> _Activity_
Here are the records. Write out exactly the lines between the one holding "TaFe₅Ga₄ (space group" and the one holding "the (100) RaFe₂(Ta₂O₇)₂", inclusive.

━━ Source data ━━

# Approximate values from a learned model for possibly hypothetical materials (not calculations)

With ML-DFT-r2SCAN, we obtain for TlScF4 [P21/c] a universal anisotropy index A^U of 1.7.
Calculations on K2BaMnV2O8 [P-3m1] with ML-r2SCAN+U yield a universal anisotropy index A^U of 0.20.
Calculations on AlOF [Pmmn] with ML-r2SCAN+rVV10 yield a universal anisotropy index A^U of 5.
With ML-DFT-r2SCAN, we obtain for La4GaSe2S [P2/m] a universal anisotropy index A^U of 1.6.
Calculations on Sc3B3N [P-3m1] with ML-DFT-r2SCAN yield a universal anisotropy index A^U of 0.3.
Calculations on Sc2IrPdSn4 [Amm2] with ML-DFT-r2SCAN yield a universal anisotropy index A^U of 2.1.
Calculations on Er2Zr2TaAlAs3 [P3] with ML-DFT-r2SCAN yield a universal anisotropy index A^U of 0.28.
With ML-DFT-r2SCAN, we obtain for In3Sb2S2 [R-3m] a universal anisotropy index A^U of 0.8.
Calculations on Ca3ZnO4 [P3121] with ML-DFT-r2SCAN yield a universal anisotropy index A^U of 0.10.
With ML-DFT-r2SCAN, we obtain for SrY6Al2 [P4/mmm] a universal anisotropy index A^U of 0.6.
Calculations on ZnPSeTe2 [C2/m] with ML-r2SCAN+rVV10 yield a universal anisotropy index A^U of 4.
Calculations on SrLaAl4 [Immm] with ML-DFT-r2SCAN yield a universal anisotropy index A^U of 0.22.
With ML-DFT-r2SCAN, we obtain for Y5Ga2Al [I4/mcm] a universal anisotropy index A^U of 0.7.
Calculations on Hf4SnC2Sb [P-6m2] with ML-DFT-r2SCAN yield a universal anisotropy index A^U of 0.23.
Calculations on Sc4InAg3 [P4/mmm] with ML-DFT-r2SCAN yield a universal anisotropy index A^U of 1.8.
Calculations on ZrPtZn [P-62m] with ML-DFT-r2SCAN yield a universal anisotropy index A^U of 0.7.
With ML-DFT-r2SCAN, we obtain for BaTiV2O8 [P-3] a universal anisotropy index A^U of 0.9.
Calculations on Sr2Ir3AuGe4 [P-4m2] with ML-DFT-r2SCAN yield a universal anisotropy index A^U of 2.0.
Calculations on N3CuAg2 [P-3m1] with ML-DFT-r2SCAN yield a universal anisotropy index A^U of 8.
With ML-DFT-r2SCAN, we obtain for K2Al3HF12 [R-3m] a universal anisotropy index A^U of 1.4.
Calculations on GdYO2S [P3m1] with ML-DFT-r2SCAN yield a universal anisotropy index A^U of 0.08.
With ML-DFT-r2SCAN, we obtain for Sc3CuTi8 [R3m] a universal anisotropy index A^U of 0.3.
With ML-DFT-r2SCAN, we obtain for Ba2FeRh2 [Immm] a universal anisotropy index A^U of 1.4.
With ML-r2SCAN+rVV10, we obtain for HgGe2Bi2 [C2/m] a universal anisotropy index A^U of 3.
Calculations on Ti3Al4Ge2 [C2] with ML-DFT-r2SCAN yield a universal anisotropy index A^U of 0.18.
Calculations on Lu5Cu3O12 [P1] with ML-r2SCAN+U yield a universal anisotropy index A^U of 0.5.
Calculations on BaOs7O9 [P4/mmm] with ML-DFT-r2SCAN yield a universal anisotropy index A^U of 0.5.
With ML-DFT-r2SCAN, we obtain for MoYAs [F-43m] a universal anisotropy index A^U of 0.7.
With ML-DFT-r2SCAN, we obtain for Li2ZrF6 [P42/mnm] a universal anisotropy index A^U of 1.2.
Calculations on MgPdAu [Cmcm] with ML-DFT-r2SCAN yield a universal anisotropy index A^U of 1.1.
With ML-r2SCAN+rVV10, we obtain for BaTa2S6 [C2/m] a universal anisotropy index A^U of 4.
Calculations on YHfZn17 [R3m] with ML-r2SCAN+rVV10 yield a universal anisotropy index A^U of 0.03.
Estimates from a network trained on simulations for known or invented materials (not first-principles results):

Crystal	Symmetry	Method	Mean interband ε2 from 800 to 2500 nm
Y2NiCu3Ti4	P-4m2	ML-r2SCAN meta-GGA	41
# Output of a DFT surrogate (not first-principles results)

| Crystal | Space group | Functional | Static dielectric constant |
|---|---|---|---|
| C13H11BrO2 | P2_1 | ML-r2SCAN meta-GGA | 3.92 |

Machine-learning estimates for known or invented materials (not first-principles results):

Ba3AlB9O18 (space group P63/m); ML-r2SCAN shifted to the HSE06 gap; threshold energy for direct absorption of 10 per micrometer 8.51 eV
monoclinic La3 Nb8 Pd4 Se1 Si6 Te2 (space group #8); ML-DFT-r2SCAN; density of states at the Fermi level with spin-orbit coupling 0.429 per eV per atom
rhombohedral Ag6 La2 P3 Pt2 Si8 Sm3 (space group #166); ML-DFT-r2SCAN; 12 component of the elastic stiffness tensor in Voigt notation 71 GPa
Ba2SrSe2O8 (space group P1); ML-r2SCAN+U; Poisson's ratio ν 0.320
triclinic I32 Mg12 Mn3 Sn1 (space group #1); ML-r2SCAN+rVV10; energy separation between the two lowest conduction bands 0.15 eV
CaPdAg6 (space group P-6m2); ML-DFT-r2SCAN; ε2^inter(1.25 eV) 16.0
P63/m Ca5P3O12F(11-20) deposited on P-4m2 HgCdTe2(100) [zincblende (110)], fit 2; ML-r2SCAN+rVV10; potential step due to the interface dipole -0.91 eV
Ca2BiSb2 (space group P4/mbm); ML-DFT-r2SCAN; ρ 5.83 g/cc
monoclinic Ca1 La1 Mg1 O6 Ta1 (112) (space group #7), from the bulk band edges; ML-DFT-HSE06; electron affinity χ 1.57 eV
Pr2GeS (space group R-3m); ML-DFT-r2SCAN; mean acoustic wave velocity 2.98 km/s
tetragonal Ca1 Co3 Ga2 (space group #123); ML-DFT-r2SCAN; DOS(EF) 0.457 per eV per atom
orthorhombic Cu3 Nb1 O2 Se2 (space group #35); ML-r2SCAN+rVV10 and r2SCAN; magnitude of the piezoelectric charge constant under hydrostatic pressure 2.61 pC/N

Output of a DFT surrogate for known or invented materials (not simulated directly):

When a Sb<sub>3</sub>Al/a-HfSiO<sub>4</sub> stack is calculated with ML-DFT (r2SCAN) (remark: a learned potential made the glass), the unrelaxed interfacial separation energy per unit area is 0.7 J/m^2.

We ran ML-DFT (r2SCAN) on an Os<sub>3</sub>Ru/a-HfO<sub>2</sub> stack, with 4.5 O/nm² at the interface (remark: a learned potential made the glass) and found that its unrelaxed interfacial separation energy per unit area is 2.2 J/m^2.

When Sc3Rh on amorphous HfO2 is calculated with ML-DFT (r2SCAN) (remark: a learned potential made the glass), the unrelaxed interfacial separation energy per unit area is 3.7 J/m^2.

We ran ML-DFT (r2SCAN) on a NbSi/a-HfO<sub>2</sub> stack (remark: a learned potential made the glass) and found that its unrelaxed interfacial separation energy per unit area is 1.7 J/m^2.

We ran ML-DFT (r2SCAN) on a CoAl/a-ZrO<sub>2</sub> stack (remark: a learned potential made the glass) and found that its unrelaxed interfacial separation energy per unit area is 2.4 J/m^2.

We ran ML-DFT (r2SCAN) on CaRu on amorphous HfO2 with 2 O/nm² between them (remark: a learned potential made the glass) and found that its unrelaxed interfacial separation energy per unit area is 2.9 J/m^2.

When a Cr<sub>3</sub>La/a-SiO<sub>2</sub> stack is calculated with ML-DFT (r2SCAN) (remark: a learned potential made the glass), the unrelaxed interfacial separation energy per unit area is 2.1 J/m^2.

We ran ML-DFT (r2SCAN) on a Tc<sub>3</sub>Au/a-SiO<sub>2</sub> stack (remark: a learned potential made the glass) and found that its unrelaxed interfacial separation energy per unit area is 0.4 J/m^2.

When AuNb on amorphous SiO2 is calculated with ML-DFT (r2SCAN) (remark: a learned potential made the glass), the unrelaxed interfacial separation energy per unit area is 0.3 J/m^2.

We ran ML-DFT (r2SCAN) on a crystalline W<sub>3</sub>MoN<sub>4</sub>/a-Al<sub>2</sub>O<sub>3</sub> stack, with 7 O/nm² at the interface (remark: a learned potential made the glass) and found that its unrelaxed interfacial separation energy per unit area is 3.1 J/m^2.

When a crystalline HfAlN<sub>2</sub>/a-HfO<sub>2</sub> stack, with 7 O/nm² at the interface is calculated with ML-DFT (r2SCAN) (remark: a learned potential made the glass), the unrelaxed interfacial separation energy per unit area is 5.4 J/m^2.

When a CrTi/a-ZrO<sub>2</sub> stack is calculated with ML-DFT (r2SCAN) (remark: a learned potential made the glass), the unrelaxed interfacial separation energy per unit area is 4.2 J/m^2.

We ran ML-DFT (r2SCAN) on Co3La on amorphous HfSiO4 with 2 O/nm² between them (remark: a learned potential made the glass) and found that its unrelaxed interfacial separation energy per unit area is 2.0 J/m^2.

When Os3Al on amorphous SiO2 is calculated with ML-DFT (r2SCAN) (remark: a learned potential made the glass), the unrelaxed interfacial separation energy per unit area is 1.0 J/m^2.

We ran ML-DFT (r2SCAN) on a crystalline Ta<sub>3</sub>ZrC<sub>4</sub>/a-HfO<sub>2</sub> stack (remark: a learned potential made the glass) and found that its unrelaxed interfacial separation energy per unit area is 1.9 J/m^2.

We ran ML-DFT (r2SCAN) on a crystalline Ir<sub>3</sub>Cu/a-ZrO<sub>2</sub> stack (remark: a learned potential made the glass) and found that its unrelaxed interfacial separation energy per unit area is 1.4 J/m^2.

Approximate values from a learned model for real and hypothetical materials (not calculations)

formula  symmetry  theory  bandwidth of hyperbolic dispersion [eV]
ZrP  Pnma, no. 62  ML-r2SCAN  0.000
Pt₂ZnSc  Pmmn, no. 59  ML-r2SCAN  0.000
Ag₂SrBaSb₂  P-3m1, no. 164  ML-r2SCAN+rVV10  0.000
Fe₃Zn₄V₃Ti₆Y₆  C2/m, no. 12  ML-r2SCAN  0.000
IrTaTi₂C  Cmmm, no. 65  ML-r2SCAN  0.000
Au₈Ag₈Sc₁₀Mg  C2/m, no. 12  ML-r2SCAN  0.000
NbW2B  Cmcm  ML-r2SCAN  0.000
Pd6Cd5In  Immm  ML-r2SCAN  0.000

interface between CuPd (110) and In2O3 (0001) (corundum structure)
functional: ML-r2SCAN+rVV10 with HSE06 band edges
n-type barrier height: 0.2 eV

Na4In4SiGeS12 in P1, Mn on In's site, in the growth that favours it most
functional: ML-r2SCAN with HSE06 band edges
remark: further charges may be stable
energy of defect formation with the Fermi level at the gap centre: 0.4 eV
TaFe₅Ga₄ (space group #123) was studied in ML-r²SCAN, where its formation energy from the elements equals -0.02 eV atom⁻¹.
the (100) RaFe₂(Ta₂O₇)₂ surface (space group #2) (from the bulk band edges) was studied in ML-r2SCAN+U, where its ionization potential equals 7.14 eV.
amorphous Ti0.6B0.4O1.31N0.33 on 4H-SiC was studied in ML-r2SCAN with hybrid band edges (remark: a learned potential made the glass; this method failed a lab check), where its conduction band offset (Ti₀.₆B₀.₄O₁.₃₁N₀.₃₃ relative to 4H-SiC) equals -0.20 eV.
Within ML-r²SCAN, amorphous 32.9B₂O₃·63SiO₂·4.1K₂O (remark: a learned potential made the glass) is found to have a low-frequency dielectric constant of 4.02.
Within ML-r2SCAN+rVV10, the (001) surface of TlC6OF5 (space group P-1) (from the bulk band edges) is found to have an ionization potential of 5.96 eV.
Within ML-r²SCAN, crystalline HfNbN₂/amorphous ZrO₂ (remark: a learned potential made the glass) is found to have an unrelaxed work of separation of 1.81 J/m².
Within ML-r²SCAN, Li₆CeHfZrN₆ (space group #4) is found to have a bulk modulus B0 of 109 GPa.
Ce2AsTe2 (space group R-3m) was studied in ML-r²SCAN, where its bulk modulus B0 equals 22.5 GPa.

# Estimates from a network trained on simulations for possibly hypothetical materials

[ML-r2SCAN] ErHf2Os3 in P4/mmm, (103) surface: work function = 4.27 eV
[ML-r2SCAN] SnTaZr₂NaSe₂ in R3̄m, #166, (213̄4)-oriented surface: work function = 3.61 eV
[ML-r2SCAN] Zn₄Ir₃ in Pnma, #62, (110)-oriented surface: work function = 4.71 eV
[ML-r2SCAN] Nb₂Ti₇Ga₂N₉ in I4/mmm, #139, (112)-oriented surface: work function = 3.34 eV
[ML-r2SCAN] GdSc2Al12Fe8Ru10 in P-3, (10-12) surface: work function = 4.23 eV
[ML-r2SCAN] Ru₂TaGd in P4/mmm, #123, (101)-oriented surface: work function = 3.41 eV
[ML-r2SCAN] YSnGe in Cmcm, (001) surface: work function = 4.05 eV
[ML-r2SCAN] Sr2GeN2 in P42/mbc, (110) surface: work function = 2.67 eV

{"formula": "Pnma Sb2S3(100) on Ibam SiSe2(110)", "xc": "ML-r²SCAN+rVV10 with HSE06 band edges", "valence offset (film less substrate) [eV]": 0.58}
Machine-learning estimates for known or invented materials (not first-principles results)

HfGeTe<sub>4</sub>(010)/monoclinic Ga<sub>2</sub>O<sub>3</sub>(100) stack / ML-r2SCAN+rVV10 with HSE06 band edges / VBM of HfGeTe<sub>4</sub> relative to Ga<sub>2</sub>O<sub>3</sub>: 3.1 eV
Sr2Sc2(Ga2O5)(GaO3)2 [C2/c], Cl on O's site / ML-DD-RSH-CAM (remark: further charges may be stable) / charge-state transition level (1+/0) referenced to the VBM: 5.9 eV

Crystal & Method & Remark & Result \\
\hline
cubic carbon(111)/cubic boron phosphide (110) junction & ML-r²SCAN+rVV10 with HSE06 band edges & - & VBO (C − BP) -0.42 eV \\
cubic praseodymium(III) oxide (110)/orthorhombic calcium stannate (001) junction & ML-r²SCAN+rVV10 with HSE06 band edges & 4f levels left out & VBO (Pr2O3 − CaSnO3) 0.80 eV \\
orthorhombic tantalum(V) nitride (001)/tetragonal thulium oxyiodide (001) junction & ML-r²SCAN+rVV10 with HSE06 band edges & 4f levels left out & VBO (Ta3N5 − TmOI) 1.85 eV \\
Fm-3m LiBr(110) on R-3 La4Ti3O12(0001) & ML-r²SCAN+rVV10 with HSE06 band edges & - & VBO (LiBr − La4Ti3O12) 0.72 eV \\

Estimates, from a fitted model

compound | ML-estimated Hill shear modulus [GPa]
Te5Ni6 (Immm) | 32
Ce1.9Zr0.1O3 (Im-3m) | 52
ZrNi2Sn2 (P4_2/mnm) | 51
Na4MgP2 | 15
H3AlCN | 13
SnCd2SiAs4 | 29
Ga2SiO5 | 77
ZrWFe | 70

compound & symmetry & theory & second-order elastic constant C12 [GPa] \\
\hline
orthorhombic LaPtPd₂ & Amm2, orthorhombic & ML-DFT (r2SCAN) & 105 \\
triclinic In₇GaSi₈Sb₈ & P1̄, triclinic & ML-r2SCAN+rVV10 & 36 \\
orthorhombic LiCuPO₄ & Cmce, orthorhombic & ML-DFT (r2SCAN) & 52 \\
tetragonal Y₆Sc₃Nb₂InSn₂N & P4/mmm, tetragonal & ML-DFT (r2SCAN) & 49 \\
Nb3NiRh8 & R-3m & ML-DFT (r2SCAN) & 184 \\
monoclinic Pb₂Te₃O₈ & C2/c, monoclinic & ML-r2SCAN+rVV10 & 19 \\
cubic AgScIr₄ & F4̄3m, cubic & ML-DFT (r2SCAN) & 201 \\
NaMgB5O9 & P21/c & ML-DFT (r2SCAN) & 33 \\
Cs7Fe3O8 & P-1 & ML-r2SCAN+U & 24 \\
Pd2Be & I4/mmm & ML-DFT (r2SCAN) & 118 \\
La3YbTm3MnAg & Imm2 & ML-DFT (r2SCAN) & 25 \\
tetragonal Co₂GaAl & P4/mmm, tetragonal & ML-DFT (r2SCAN) & 117 \\
orthorhombic RuCoZn₂ & Amm2, orthorhombic & ML-DFT (r2SCAN) & 126 \\
rhombohedral La₈Gd₄Al₃Au₉ & R3̄m, rhombohedral & ML-DFT (r2SCAN) & 52 \\
hexagonal LaTi₂Mg₆ & P6/mmm, hexagonal & ML-DFT (r2SCAN) & 26 \\
monoclinic Ba₃CaHfIn₂Bi₆ & Cm, monoclinic & ML-r2SCAN+rVV10 & 23 \\
orthorhombic Ta₂Ir₃Ni₃ & Immm, orthorhombic & ML-DFT (r2SCAN) & 230 \\
tetragonal Sr₅In₁₀Si₅Br₃Cl₂ & I4mm, tetragonal & ML-DFT (r2SCAN) & 27 \\
orthorhombic CaSrMg₄ & Immm, orthorhombic & ML-DFT (r2SCAN) & 16 \\
rhombohedral Nb₂V₃Au & R3̄m, rhombohedral & ML-DFT (r2SCAN) & 143 \\
Rb2TeO3 & C2/m & ML-DFT (r2SCAN) & 16 \\
Sc2NiGa & P4/mmm & ML-DFT (r2SCAN) & 75 \\
monoclinic LiCoS₂ & P2₁/m, monoclinic & ML-DFT (r2SCAN) & 40 \\
Mn5Co & Cmmm & ML-DFT (r2SCAN) & 70 \\
monoclinic Al₂Te₃As₂Se & P2, monoclinic & ML-r2SCAN+rVV10 & 16 \\
monoclinic Sr₂Ag₂Cd₂S₅ & C2/m, monoclinic & ML-DFT (r2SCAN) & 38 \\
monoclinic Li₁₀Ga₁₄O₂₅Br₂ & Cc, monoclinic & ML-DFT (r2SCAN) & 66 \\
orthorhombic La₂NiPdSi₄ & Amm2, orthorhombic & ML-DFT (r2SCAN) & 69 \\
monoclinic ZnCrO(PO₄) & C2/c, monoclinic & ML-r2SCAN+U & 89 \\
tetragonal Zr₆Zn₂Co₂Ni & P4/mbm, tetragonal & ML-DFT (r2SCAN) & 91 \\
tetragonal Sc₂MnGaC & P4/mmm, tetragonal & ML-DFT (r2SCAN) & 26 \\
ThSc8Zn2N10 & I4/mmm & ML-DFT (r2SCAN) & 108 \\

# ML estimates for real and hypothetical materials

Task: estimate the ML-r²SCAN result for a neutral F vacancy in NiGa8Sn7F40 in P1 (F-rich).
Answer: defect formation enthalpy ΔH_f 4.4 eV

Task: estimate the ML model of the study of adsorption in HSE06+D4 (starting from r2SCAN's structures) result for the (110) surface of Sr3V2O8 in Cmce.
Answer: adsorption energy of oxygen from HSE06 with the D4 dispersion correction 2.9 eV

━━━

> _Expected answer_
TaFe₅Ga₄ (space group #123) was studied in ML-r²SCAN, where its formation energy from the elements equals -0.02 eV atom⁻¹.
the (100) RaFe₂(Ta₂O₇)₂ surface (space group #2) (from the bulk band edges) was studied in ML-r2SCAN+U, where its ionization potential equals 7.14 eV.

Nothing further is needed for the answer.